**TASK GOAL**
With no omissions, write out every record given below.

**SOURCE INFORMATION**
Computed values

Formula & Symmetry & System & experimental value & Theory & Result \\
\hline
CsNa2Fe2F7 & I4/mmm & - & - & r2SCAN & largest spin moment on one atom 3.670 μB \\
CsMn3As5O19 & Cm & - & - & r2SCAN & largest spin moment on one atom 2.910 μB \\
Ruddlesden–Popper K$_2$NiF$_4$ & - & +3% shear, axes [100] and [001] & unstrained K2NiF4 (K2NiF4 type, I4/mmm): ordered moment = 2 μB (for Ni) & PBE & largest spin moment on one atom 1.593 μB; energy relative to the unstrained cell 0.765 meV/atom; shear stress 0.522 GPa \\
intermetallic Mn$_4$Hg$_3$Pd & Im$\bar{3}$m & - & - & r2SCAN & largest spin moment on one atom 3.986 μB \\
V2RhO5 & Cmcm & - & - & r2SCAN & largest spin moment on one atom 1.590 μB \\
CrPCl & P3m1 & - & - & LDA & largest spin moment on one atom 2.481 μB \\
VCrCl$_6$ (vanadium chromium chloride) & - & ultrathin sheet, +0.5% in-plane uniaxial strain perpendicular to the shortest lattice vector & - & r2SCAN & largest spin moment on one atom 2.951 μB \\
MgCoF$_4$ (magnesium cobalt fluoride) & Cmmm & - & - & HSE06 & largest spin moment on one atom 2.784 μB \\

**SOLUTION**
Computed values

Formula & Symmetry & System & experimental value & Theory & Result \\
\hline
CsNa2Fe2F7 & I4/mmm & - & - & r2SCAN & largest spin moment on one atom 3.670 μB \\
CsMn3As5O19 & Cm & - & - & r2SCAN & largest spin moment on one atom 2.910 μB \\
Ruddlesden–Popper K$_2$NiF$_4$ & - & +3% shear, axes [100] and [001] & unstrained K2NiF4 (K2NiF4 type, I4/mmm): ordered moment = 2 μB (for Ni) & PBE & largest spin moment on one atom 1.593 μB; energy relative to the unstrained cell 0.765 meV/atom; shear stress 0.522 GPa \\
intermetallic Mn$_4$Hg$_3$Pd & Im$\bar{3}$m & - & - & r2SCAN & largest spin moment on one atom 3.986 μB \\
V2RhO5 & Cmcm & - & - & r2SCAN & largest spin moment on one atom 1.590 μB \\
CrPCl & P3m1 & - & - & LDA & largest spin moment on one atom 2.481 μB \\
VCrCl$_6$ (vanadium chromium chloride) & - & ultrathin sheet, +0.5% in-plane uniaxial strain perpendicular to the shortest lattice vector & - & r2SCAN & largest spin moment on one atom 2.951 μB \\
MgCoF$_4$ (magnesium cobalt fluoride) & Cmmm & - & - & HSE06 & largest spin moment on one atom 2.784 μB \\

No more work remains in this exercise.